* **Action item**
Could you return every line of the records below that contains the word "gives"?

* **Source material**
BEGIN

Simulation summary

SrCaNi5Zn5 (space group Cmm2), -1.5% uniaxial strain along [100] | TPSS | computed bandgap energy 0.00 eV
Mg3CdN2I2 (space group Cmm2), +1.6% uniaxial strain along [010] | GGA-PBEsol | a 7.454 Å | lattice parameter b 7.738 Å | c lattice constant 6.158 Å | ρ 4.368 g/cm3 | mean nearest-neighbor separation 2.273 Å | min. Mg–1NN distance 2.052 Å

END
BEGIN

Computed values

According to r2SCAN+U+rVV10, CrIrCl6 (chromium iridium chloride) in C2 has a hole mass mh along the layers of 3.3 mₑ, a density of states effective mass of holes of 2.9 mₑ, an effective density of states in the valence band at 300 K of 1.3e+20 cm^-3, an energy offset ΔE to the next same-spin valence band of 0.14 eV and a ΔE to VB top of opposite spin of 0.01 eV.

END
BEGIN

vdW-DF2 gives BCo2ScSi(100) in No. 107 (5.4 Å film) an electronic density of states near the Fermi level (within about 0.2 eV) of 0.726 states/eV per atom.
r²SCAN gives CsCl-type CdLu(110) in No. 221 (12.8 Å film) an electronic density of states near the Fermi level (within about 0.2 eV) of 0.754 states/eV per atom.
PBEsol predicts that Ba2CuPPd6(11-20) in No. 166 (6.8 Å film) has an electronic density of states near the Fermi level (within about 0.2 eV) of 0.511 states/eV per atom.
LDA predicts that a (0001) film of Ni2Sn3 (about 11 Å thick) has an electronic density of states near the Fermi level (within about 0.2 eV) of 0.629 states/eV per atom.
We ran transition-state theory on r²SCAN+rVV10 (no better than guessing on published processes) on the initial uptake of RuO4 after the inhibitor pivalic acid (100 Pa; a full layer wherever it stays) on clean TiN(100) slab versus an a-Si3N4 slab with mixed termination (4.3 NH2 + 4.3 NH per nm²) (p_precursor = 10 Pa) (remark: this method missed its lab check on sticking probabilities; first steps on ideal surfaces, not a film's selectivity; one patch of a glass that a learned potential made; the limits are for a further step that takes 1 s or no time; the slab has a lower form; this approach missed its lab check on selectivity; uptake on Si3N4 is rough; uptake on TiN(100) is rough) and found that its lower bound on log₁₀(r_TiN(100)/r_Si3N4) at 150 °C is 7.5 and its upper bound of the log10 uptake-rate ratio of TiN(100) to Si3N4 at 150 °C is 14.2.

END

* **Result below**
vdW-DF2 gives BCo2ScSi(100) in No. 107 (5.4 Å film) an electronic density of states near the Fermi level (within about 0.2 eV) of 0.726 states/eV per atom.
r²SCAN gives CsCl-type CdLu(110) in No. 221 (12.8 Å film) an electronic density of states near the Fermi level (within about 0.2 eV) of 0.754 states/eV per atom.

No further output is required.